● **Work required**
Write out the entries below in full, exactly as given.

(Data records)
---*---

CrFeO3 (R32), Mn substituting for Cr, 1 in 8 by PBEsol -> energy of substitution 0.66 eV
tetragonal AlF4Tl (I4/mcm), point defect Zn_Al, 1 in 4 by PBE -> energy of substitution 7.09 eV
InGaAlAs3 (Cm), Sn substituting for Ga (site 2 of 2), 1 in 6 by r²SCAN -> energy of substitution 1.57 eV
rhombohedral AlIn2O6Sc (R3), point defect Sn_Sc, 1 in 4 by PBEsol -> energy of substitution 5.86 eV
orthorhombic Si8TaW3 (Fmmm), point defect Al_Si (next to 5 Si and 5 W), 1 in 16 by WC (remark: doubtful: it includes the strain energy of another functional's geometry) -> energy of substitution 0.32 eV
rhombohedral ordered CdS0.5Se0.5 (R3m), point defect P_S, 1 in 7 by SevenNet-0 (machine-learned potential) -> energy of substitution 1.54 eV
rhombohedral N2SiZn (R3m), point defect C_N (next to 1 Si), 1 in 14 by MACE-MPA-0 (machine-learned potential) -> energy of substitution 2.47 eV
MoSiC2 (P3m1), Al substituting for Si (site 2 of 2), 1 in 8 by SCAN (remark: doubtful: it includes the strain energy of another functional's geometry) -> energy of substitution 0.49 eV
rhombohedral Al3As7Ga4 (R3m), point defect Si_Al (site 2 of 3), 1 in 9 by PBEsol (remark: doubtful: it relaxed to a cell whose proportions differ from the given one's by over 8%) -> energy of substitution 1.62 eV
cubic ordered Al0.25In0.75N (P-43m), point defect Fe_Al, 1 in 4 by LDA (remark: doubtful: it includes the strain energy of another functional's geometry) -> energy of substitution 3.78 eV
ScAlO3 (R3c), Ga substituting for Al, 1 in 8 by r²SCAN -> energy of substitution 3.30 eV
monoclinic C5Ta4Zr (C2/m), point defect Ti_Ta (site 2 of 2), 1 in 12 by PBE (remark: doubtful: it includes the strain energy of another functional's geometry) -> energy of substitution -0.77 eV
MgGeP2 (Pna21), Si substituting for Ge, 1 in 8 by PBE -> energy of substitution -0.45 eV
A15 AlMo3 (Pm-3n), point defect Ga_Al, 1 in 8 by PET-OMat-S (machine-learned potential) -> energy of substitution 0.24 eV
In3GaTe2Se2 (P3m1), P substituting for Se (next to 3 Ga), 1 in 8 by SevenNet-0+D3(BJ) (machine-learned potential) -> energy of substitution 1.00 eV
cubic ordered Sn0.25Si0.75C (P-43m), point defect Ga_Sn, 1 in 8 by MACE-MPA-0 (machine-learned potential) -> energy of substitution -1.66 eV
RuCuAl2 (P4/mmm), Cd substituting for Al, 1 in 16 by PET-OMat-S (machine-learned potential) -> energy of substitution 1.73 eV
Hf2Se3Te (P3m1), S substituting for Se (site 3 of 3), 1 in 12 by PET-MAD-S 1.6 (machine-learned potential) (remark: doubtful: it includes the strain energy of another functional's geometry) -> energy of substitution -0.39 eV
triclinic CdMgO3Zn (P1), point defect Br_O (next to 1 Cd and 3 Mg), 1 in 12 by PBE (remark: doubtful: it includes the strain energy of another functional's geometry) -> energy of substitution 2.83 eV
Sb2Se3 (Pnma), P substituting for Se (2-fold site), 1 in 24 by PET-OMAD-S+D3(BJ) (machine-learned potential) -> energy of substitution 1.11 eV
monoclinic Al2In2P3Sb (Pm), point defect As_P (site 2 of 3), 1 in 12 by r²SCAN (remark: doubtful: it includes the strain energy of another functional's geometry) -> energy of substitution 0.03 eV
Zr3Si5C8 (P-4), P substituting for Si (site 4 of 4), 1 in 10 by PBEsol (remark: doubtful: it includes the strain energy of another functional's geometry) -> energy of substitution 1.24 eV
orthorhombic Ag2Se (P212121), point defect P_Se, 1 in 8 by PBE -> energy of substitution 0.98 eV
rhombohedral AlInPSb (R3m), point defect Sn_P, 1 in 7 by PBEsol -> energy of substitution 0.48 eV
ScGaAl2N4 (P3m1), Zn substituting for Al (site 1 of 2), 1 in 8 by PBE (remark: doubtful: it includes the strain energy of another functional's geometry) -> energy of substitution 4.00 eV
Mo4SSeTe6 (Pm), Bi substituting for Mo (site 1 of 4), 1 in 8 by r²SCAN+rVV10 (remark: doubtful: it includes the strain energy of another functional's geometry) -> energy of substitution 3.63 eV
trigonal Cd4S3Se3Zn2 (P3m1), point defect As_S (next to 1 Cd and 3 Zn), 1 in 9 by PBEsol (remark: doubtful) -> energy of substitution 2.01 eV
cubic C7Ge (P-43m), point defect Si_Ge, 1 in 8 by r²SCAN -> energy of substitution -2.32 eV
tetragonal HfO3Sr, point defect Ca_Sr, 1 in 6 by rSCAN (remark: doubtful: it includes the strain energy of another functional's geometry) -> energy of substitution 0.33 eV
rhombohedral GaInO4Zn (R3m), point defect Pb_Ga, 1 in 4 by LDA (remark: doubtful: it includes the strain energy of another functional's geometry) -> energy of substitution 4.03 eV
rhombohedral BaO3Ti, point defect Sn_Ti, under -3% of biaxial strain in the (0001) plane, 1 in 7 by PBEsol (remark: doubtful) -> energy of substitution 5.05 eV
Ca3Cl3P perovskite, point defect Ge_P, 1 in 4 by PBE -> energy of substitution 2.80 eV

---*---

● **Task output**
CrFeO3 (R32), Mn substituting for Cr, 1 in 8 by PBEsol -> energy of substitution 0.66 eV
tetragonal AlF4Tl (I4/mcm), point defect Zn_Al, 1 in 4 by PBE -> energy of substitution 7.09 eV
InGaAlAs3 (Cm), Sn substituting for Ga (site 2 of 2), 1 in 6 by r²SCAN -> energy of substitution 1.57 eV
rhombohedral AlIn2O6Sc (R3), point defect Sn_Sc, 1 in 4 by PBEsol -> energy of substitution 5.86 eV
orthorhombic Si8TaW3 (Fmmm), point defect Al_Si (next to 5 Si and 5 W), 1 in 16 by WC (remark: doubtful: it includes the strain energy of another functional's geometry) -> energy of substitution 0.32 eV
rhombohedral ordered CdS0.5Se0.5 (R3m), point defect P_S, 1 in 7 by SevenNet-0 (machine-learned potential) -> energy of substitution 1.54 eV
rhombohedral N2SiZn (R3m), point defect C_N (next to 1 Si), 1 in 14 by MACE-MPA-0 (machine-learned potential) -> energy of substitution 2.47 eV
MoSiC2 (P3m1), Al substituting for Si (site 2 of 2), 1 in 8 by SCAN (remark: doubtful: it includes the strain energy of another functional's geometry) -> energy of substitution 0.49 eV
rhombohedral Al3As7Ga4 (R3m), point defect Si_Al (site 2 of 3), 1 in 9 by PBEsol (remark: doubtful: it relaxed to a cell whose proportions differ from the given one's by over 8%) -> energy of substitution 1.62 eV
cubic ordered Al0.25In0.75N (P-43m), point defect Fe_Al, 1 in 4 by LDA (remark: doubtful: it includes the strain energy of another functional's geometry) -> energy of substitution 3.78 eV
ScAlO3 (R3c), Ga substituting for Al, 1 in 8 by r²SCAN -> energy of substitution 3.30 eV
monoclinic C5Ta4Zr (C2/m), point defect Ti_Ta (site 2 of 2), 1 in 12 by PBE (remark: doubtful: it includes the strain energy of another functional's geometry) -> energy of substitution -0.77 eV
MgGeP2 (Pna21), Si substituting for Ge, 1 in 8 by PBE -> energy of substitution -0.45 eV
A15 AlMo3 (Pm-3n), point defect Ga_Al, 1 in 8 by PET-OMat-S (machine-learned potential) -> energy of substitution 0.24 eV
In3GaTe2Se2 (P3m1), P substituting for Se (next to 3 Ga), 1 in 8 by SevenNet-0+D3(BJ) (machine-learned potential) -> energy of substitution 1.00 eV
cubic ordered Sn0.25Si0.75C (P-43m), point defect Ga_Sn, 1 in 8 by MACE-MPA-0 (machine-learned potential) -> energy of substitution -1.66 eV
RuCuAl2 (P4/mmm), Cd substituting for Al, 1 in 16 by PET-OMat-S (machine-learned potential) -> energy of substitution 1.73 eV
Hf2Se3Te (P3m1), S substituting for Se (site 3 of 3), 1 in 12 by PET-MAD-S 1.6 (machine-learned potential) (remark: doubtful: it includes the strain energy of another functional's geometry) -> energy of substitution -0.39 eV
triclinic CdMgO3Zn (P1), point defect Br_O (next to 1 Cd and 3 Mg), 1 in 12 by PBE (remark: doubtful: it includes the strain energy of another functional's geometry) -> energy of substitution 2.83 eV
Sb2Se3 (Pnma), P substituting for Se (2-fold site), 1 in 24 by PET-OMAD-S+D3(BJ) (machine-learned potential) -> energy of substitution 1.11 eV
monoclinic Al2In2P3Sb (Pm), point defect As_P (site 2 of 3), 1 in 12 by r²SCAN (remark: doubtful: it includes the strain energy of another functional's geometry) -> energy of substitution 0.03 eV
Zr3Si5C8 (P-4), P substituting for Si (site 4 of 4), 1 in 10 by PBEsol (remark: doubtful: it includes the strain energy of another functional's geometry) -> energy of substitution 1.24 eV
orthorhombic Ag2Se (P212121), point defect P_Se, 1 in 8 by PBE -> energy of substitution 0.98 eV
rhombohedral AlInPSb (R3m), point defect Sn_P, 1 in 7 by PBEsol -> energy of substitution 0.48 eV
ScGaAl2N4 (P3m1), Zn substituting for Al (site 1 of 2), 1 in 8 by PBE (remark: doubtful: it includes the strain energy of another functional's geometry) -> energy of substitution 4.00 eV
Mo4SSeTe6 (Pm), Bi substituting for Mo (site 1 of 4), 1 in 8 by r²SCAN+rVV10 (remark: doubtful: it includes the strain energy of another functional's geometry) -> energy of substitution 3.63 eV
trigonal Cd4S3Se3Zn2 (P3m1), point defect As_S (next to 1 Cd and 3 Zn), 1 in 9 by PBEsol (remark: doubtful) -> energy of substitution 2.01 eV
cubic C7Ge (P-43m), point defect Si_Ge, 1 in 8 by r²SCAN -> energy of substitution -2.32 eV
tetragonal HfO3Sr, point defect Ca_Sr, 1 in 6 by rSCAN (remark: doubtful: it includes the strain energy of another functional's geometry) -> energy of substitution 0.33 eV
rhombohedral GaInO4Zn (R3m), point defect Pb_Ga, 1 in 4 by LDA (remark: doubtful: it includes the strain energy of another functional's geometry) -> energy of substitution 4.03 eV
rhombohedral BaO3Ti, point defect Sn_Ti, under -3% of biaxial strain in the (0001) plane, 1 in 7 by PBEsol (remark: doubtful) -> energy of substitution 5.05 eV
Ca3Cl3P perovskite, point defect Ge_P, 1 in 4 by PBE -> energy of substitution 2.80 eV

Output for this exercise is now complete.